What needs to be done:
Using the listing that follows, return every line with the word "height".

Data to use:
ScTi2CoIr2Ga2 in P-4m2 by ML-r2SCAN -> estimated E_gap 0.0 eV
VIr3 contact to 4H-SiC(000-1) by ML-r²SCAN with HSE06 band edges (remark: this method failed a lab check) -> n-type barrier height 1.2 eV
B12H14N2O2S4 in P21/c by ML-HSE06 -> estimated E_gap 4.4 eV
Zn2SCl2(0001) in P-3m1 by ML-r²SCAN+rVV10 -> E_vac − E_VBM 7.3 eV
CaSi3B4 in Pnma by ML-r2SCAN -> electronic part of the relative permittivity (εel) 11
NiSi2(111)/single-layer PdS2 junction by ML-r²SCAN+rVV10 with HSE06 band edges (remark: this method failed a lab check) -> n-type barrier height 0.7 eV
junction between MgSe and In0.5Al0.5As, strained to MgS0.6875Se0.3125 (110) by ML-HSE06 + SOC (remark: this method failed a lab check) -> valence-band offset (MgSe minus In0.5Al0.5As) -1.7 eV
Ni(111) on a B-terminated aluminium diboride-type ScB2(0001) substrate by ML-r²SCAN+rVV10 (remark: this method failed a lab check) -> interfacial work of separation 5.5 J/m^2
Al–Hf–Ti–O glass (15.4 at.% Al, 11.5 at.% Hf, 9 at.% Ti and 64.1 at.% O) by ML-r²SCAN+rVV10 (remark: a learned potential made the glass) -> formation energy relative to the pure elements -3.4 eV atom⁻¹
stack of two TiOI monolayers by ML-r²SCAN+rVV10 (remark: this method failed a lab check) -> work of adhesion 0.25 J/m^2
Al4Bi2MoPt2S13 in Pm-3m by ML-HSE06 -> estimated E_gap 0.7 eV
amorphous Zn72W15Ge9Hf4 oxide by ML-r²SCAN with HSE06's shift (remark: a learned potential made the glass; this method failed a lab check) -> estimated Tauc gap 3.6 eV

Response:
VIr3 contact to 4H-SiC(000-1) by ML-r²SCAN with HSE06 band edges (remark: this method failed a lab check) -> n-type barrier height 1.2 eV
NiSi2(111)/single-layer PdS2 junction by ML-r²SCAN+rVV10 with HSE06 band edges (remark: this method failed a lab check) -> n-type barrier height 0.7 eV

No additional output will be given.